- [Exercise goal] Could you give back the listing below exactly, every line included?

*** Material supplied ***

DFT results

When AlTa$_{4}$C$_{3}$ MAX phase is calculated with PBEsol, the DOS within ~0.4 eV of E$_{F}$ is 0.292 states/eV per atom.

When a neutral iron vacancy in hercynite (Al$_{2}$FeO$_{4}$) (28 atoms per supercell) is calculated with PBEsol (remark: doubtful: the average over energy may be far from the value at the Fermi level itself, and can even change the other way), the DOS within ~0.4 eV of E$_{F}$ is 0.190 states/eV per atom and the spin polarization P close to the Fermi level is -42.77 %.

When Pt substituting for Fe (site 2 of 3) in Fe5Co2Ni3 (space group P2/m) (10% Pt) is calculated with PBEsol, the DOS within ~0.4 eV of E$_{F}$ is 0.975 states/eV per atom, the spin polarization P close to the Fermi level is -30.43 %, the M$_{tot}$ per cell is 32.87 Bohr magnetons and the largest local magnetic moment (spin contribution) is 2.629 Bohr magnetons.

In experiments on Fe3O4 (Fd-3m), the ordered moment is 4 μB (powder, for Fe, 298 K, A (tetrahedral) site, room temperature uncertain). We ran WC on Fe$_{3}$O$_{4}$ (space group Fd$\bar{3}$m) (remark: not the ground state) and found that its DOS within ~0.4 eV of E$_{F}$ is 0.850 states/eV per atom, its spin polarization P close to the Fermi level is -91.62 % and its largest local magnetic moment (spin contribution) is 3.269 Bohr magnetons.

We ran PBE+D3(BJ) on Nb$_{4}$Se$_{7}$Te (space group P3m1) (remark: doubtful) and found that its DOS within ~0.4 eV of E$_{F}$ is 0.736 states/eV per atom.

We ran r²SCAN on O substituting for C (next to 6 Ta) in Ta3Hf2C5 (space group I4/mmm) (20% O) and found that its DOS within ~0.4 eV of E$_{F}$ is 0.381 states/eV per atom.

When a boron-on-carbon substitution (next to 3 Mo and 3 Zr) in MoZr$_{3}$C$_{4}$ (space group R$\bar{3}$m) (dopant: B, 6.25%) is calculated with LDA, the DOS within ~0.4 eV of E$_{F}$ is 0.272 states/eV per atom.

We ran PBEsol on a carbon-on-nitrogen substitution in AlZrN$_{2}$ (space group P$\bar{3}$m1) (dopant: C, 12.5%) and found that its DOS within ~0.4 eV of E$_{F}$ is 0.234 states/eV per atom.

We ran PBE+D3(BJ) on MoS8Ti2W (space group #25) (remark: doubtful: the average over energy may be far from the value at the Fermi level itself, and can even change the other way) and found that its DOS within ~0.4 eV of E$_{F}$ is 0.528 states/eV per atom.

When Ta5Sb2As2 (space group C2/m) is calculated with PBEsol, the DOS within ~0.4 eV of E$_{F}$ is 0.370 states/eV per atom and the mixing energy relative to Ta$_{5}$As$_{4}$ and Ta$_{5}$Sb$_{4}$ in the I4/m structure is -20.01 meV per atom.

We ran LDA on PdWGe (space group P$\bar{6}$2m) and found that its DOS within ~0.4 eV of E$_{F}$ is 0.658 states/eV per atom.

We ran PBEsol on a neutral lithium vacancy (next to 4 Au and 4 Li) in AuLi$_{3}$ (space group Fm$\bar{3}$m) (32 atoms per supercell) and found that its DOS within ~0.4 eV of E$_{F}$ is 0.318 states/eV per atom.

We ran PBEsol on a scandium-on-titanium substitution in TaTiSi$_{4}$ (space group F222) (on 1 of 6 sublattice sites) and found that its DOS within ~0.4 eV of E$_{F}$ is 0.262 states/eV per atom.

We ran r²SCAN on a neutral titanium vacancy (site 1 of 7) in Ti$_{7}$HfSi$_{8}$ (space group Pm) (32 atoms per supercell) and found that its DOS within ~0.4 eV of E$_{F}$ is 0.444 states/eV per atom.

When MoSi (space group P2$_{1}$3) is calculated with PBEsol (remark: doubtful: the average over energy may be far from the value at the Fermi level itself, and can even change the other way), the DOS within ~0.4 eV of E$_{F}$ is 0.651 states/eV per atom.

When a tantalum-on-molybdenum substitution (site 1 of 2) in MoWN$_{2}$ (space group P3m1) (dopant: Ta, 25%) is calculated with PBEsol, the DOS within ~0.4 eV of E$_{F}$ is 0.339 states/eV per atom.

We ran PBE on WK$_{2}$BrCl$_{5}$ (space group I4mm) (remark: doubtful) and found that its DOS within ~0.4 eV of E$_{F}$ is 0.771 states/eV per atom.

We ran r2SCAN+D3(BJ)-ATM on a neutral antimony vacancy (site 1 of 2) in Ga$_{2}$AsSb (space group R3m) (32 atoms per supercell) and found that its DOS within ~0.4 eV of E$_{F}$ is 0.107 states/eV per atom.

When Zr$_{2}$HfCN$_{2}$ (space group P$\bar{3}$m1) is calculated with PBE, the DOS within ~0.4 eV of E$_{F}$ is 0.290 states/eV per atom.

When a neutral tantalum-on-niobium antisite defect in NbTaHf$_{2}$C$_{4}$ (space group P2/m) (32 atoms per supercell) is calculated with SCAN, the DOS within ~0.4 eV of E$_{F}$ is 0.271 states/eV per atom.

We ran LDA on Sb substituting for Si (next to 2 Ge, 1 Ir and 5 Ni) in IrNi3GeSi3 (space group Pm) (8.33% Sb) and found that its DOS within ~0.4 eV of E$_{F}$ is 0.299 states/eV per atom.

We ran PBEsol on neutral hydrogen in an interstitial position in CV$_{2}$ (space group P$\bar{3}$m1) (biaxial ε$_{∥}$ = +2.25% on (0001), 27 atoms/cell) and found that its DOS within ~0.4 eV of E$_{F}$ is 0.608 states/eV per atom.

When Al$_{2}$B$_{2}$P$_{3}$N (space group Imm2) is calculated with PBE+D3(BJ), the DOS within ~0.4 eV of E$_{F}$ is 0.079 states/eV per atom.

When Nb$_{2}$TaC$_{3}$ (space group P2/m) is calculated with PBEsol, the DOS within ~0.4 eV of E$_{F}$ is 0.340 states/eV per atom.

*** End of Material supplied ***

- [Response for this exercise]
DFT results

When AlTa$_{4}$C$_{3}$ MAX phase is calculated with PBEsol, the DOS within ~0.4 eV of E$_{F}$ is 0.292 states/eV per atom.

When a neutral iron vacancy in hercynite (Al$_{2}$FeO$_{4}$) (28 atoms per supercell) is calculated with PBEsol (remark: doubtful: the average over energy may be far from the value at the Fermi level itself, and can even change the other way), the DOS within ~0.4 eV of E$_{F}$ is 0.190 states/eV per atom and the spin polarization P close to the Fermi level is -42.77 %.

When Pt substituting for Fe (site 2 of 3) in Fe5Co2Ni3 (space group P2/m) (10% Pt) is calculated with PBEsol, the DOS within ~0.4 eV of E$_{F}$ is 0.975 states/eV per atom, the spin polarization P close to the Fermi level is -30.43 %, the M$_{tot}$ per cell is 32.87 Bohr magnetons and the largest local magnetic moment (spin contribution) is 2.629 Bohr magnetons.

In experiments on Fe3O4 (Fd-3m), the ordered moment is 4 μB (powder, for Fe, 298 K, A (tetrahedral) site, room temperature uncertain). We ran WC on Fe$_{3}$O$_{4}$ (space group Fd$\bar{3}$m) (remark: not the ground state) and found that its DOS within ~0.4 eV of E$_{F}$ is 0.850 states/eV per atom, its spin polarization P close to the Fermi level is -91.62 % and its largest local magnetic moment (spin contribution) is 3.269 Bohr magnetons.

We ran PBE+D3(BJ) on Nb$_{4}$Se$_{7}$Te (space group P3m1) (remark: doubtful) and found that its DOS within ~0.4 eV of E$_{F}$ is 0.736 states/eV per atom.

We ran r²SCAN on O substituting for C (next to 6 Ta) in Ta3Hf2C5 (space group I4/mmm) (20% O) and found that its DOS within ~0.4 eV of E$_{F}$ is 0.381 states/eV per atom.

When a boron-on-carbon substitution (next to 3 Mo and 3 Zr) in MoZr$_{3}$C$_{4}$ (space group R$\bar{3}$m) (dopant: B, 6.25%) is calculated with LDA, the DOS within ~0.4 eV of E$_{F}$ is 0.272 states/eV per atom.

We ran PBEsol on a carbon-on-nitrogen substitution in AlZrN$_{2}$ (space group P$\bar{3}$m1) (dopant: C, 12.5%) and found that its DOS within ~0.4 eV of E$_{F}$ is 0.234 states/eV per atom.

We ran PBE+D3(BJ) on MoS8Ti2W (space group #25) (remark: doubtful: the average over energy may be far from the value at the Fermi level itself, and can even change the other way) and found that its DOS within ~0.4 eV of E$_{F}$ is 0.528 states/eV per atom.

When Ta5Sb2As2 (space group C2/m) is calculated with PBEsol, the DOS within ~0.4 eV of E$_{F}$ is 0.370 states/eV per atom and the mixing energy relative to Ta$_{5}$As$_{4}$ and Ta$_{5}$Sb$_{4}$ in the I4/m structure is -20.01 meV per atom.

We ran LDA on PdWGe (space group P$\bar{6}$2m) and found that its DOS within ~0.4 eV of E$_{F}$ is 0.658 states/eV per atom.

We ran PBEsol on a neutral lithium vacancy (next to 4 Au and 4 Li) in AuLi$_{3}$ (space group Fm$\bar{3}$m) (32 atoms per supercell) and found that its DOS within ~0.4 eV of E$_{F}$ is 0.318 states/eV per atom.

We ran PBEsol on a scandium-on-titanium substitution in TaTiSi$_{4}$ (space group F222) (on 1 of 6 sublattice sites) and found that its DOS within ~0.4 eV of E$_{F}$ is 0.262 states/eV per atom.

We ran r²SCAN on a neutral titanium vacancy (site 1 of 7) in Ti$_{7}$HfSi$_{8}$ (space group Pm) (32 atoms per supercell) and found that its DOS within ~0.4 eV of E$_{F}$ is 0.444 states/eV per atom.

When MoSi (space group P2$_{1}$3) is calculated with PBEsol (remark: doubtful: the average over energy may be far from the value at the Fermi level itself, and can even change the other way), the DOS within ~0.4 eV of E$_{F}$ is 0.651 states/eV per atom.

When a tantalum-on-molybdenum substitution (site 1 of 2) in MoWN$_{2}$ (space group P3m1) (dopant: Ta, 25%) is calculated with PBEsol, the DOS within ~0.4 eV of E$_{F}$ is 0.339 states/eV per atom.

We ran PBE on WK$_{2}$BrCl$_{5}$ (space group I4mm) (remark: doubtful) and found that its DOS within ~0.4 eV of E$_{F}$ is 0.771 states/eV per atom.

We ran r2SCAN+D3(BJ)-ATM on a neutral antimony vacancy (site 1 of 2) in Ga$_{2}$AsSb (space group R3m) (32 atoms per supercell) and found that its DOS within ~0.4 eV of E$_{F}$ is 0.107 states/eV per atom.

When Zr$_{2}$HfCN$_{2}$ (space group P$\bar{3}$m1) is calculated with PBE, the DOS within ~0.4 eV of E$_{F}$ is 0.290 states/eV per atom.

When a neutral tantalum-on-niobium antisite defect in NbTaHf$_{2}$C$_{4}$ (space group P2/m) (32 atoms per supercell) is calculated with SCAN, the DOS within ~0.4 eV of E$_{F}$ is 0.271 states/eV per atom.

We ran LDA on Sb substituting for Si (next to 2 Ge, 1 Ir and 5 Ni) in IrNi3GeSi3 (space group Pm) (8.33% Sb) and found that its DOS within ~0.4 eV of E$_{F}$ is 0.299 states/eV per atom.

We ran PBEsol on neutral hydrogen in an interstitial position in CV$_{2}$ (space group P$\bar{3}$m1) (biaxial ε$_{∥}$ = +2.25% on (0001), 27 atoms/cell) and found that its DOS within ~0.4 eV of E$_{F}$ is 0.608 states/eV per atom.

When Al$_{2}$B$_{2}$P$_{3}$N (space group Imm2) is calculated with PBE+D3(BJ), the DOS within ~0.4 eV of E$_{F}$ is 0.079 states/eV per atom.

When Nb$_{2}$TaC$_{3}$ (space group P2/m) is calculated with PBEsol, the DOS within ~0.4 eV of E$_{F}$ is 0.340 states/eV per atom.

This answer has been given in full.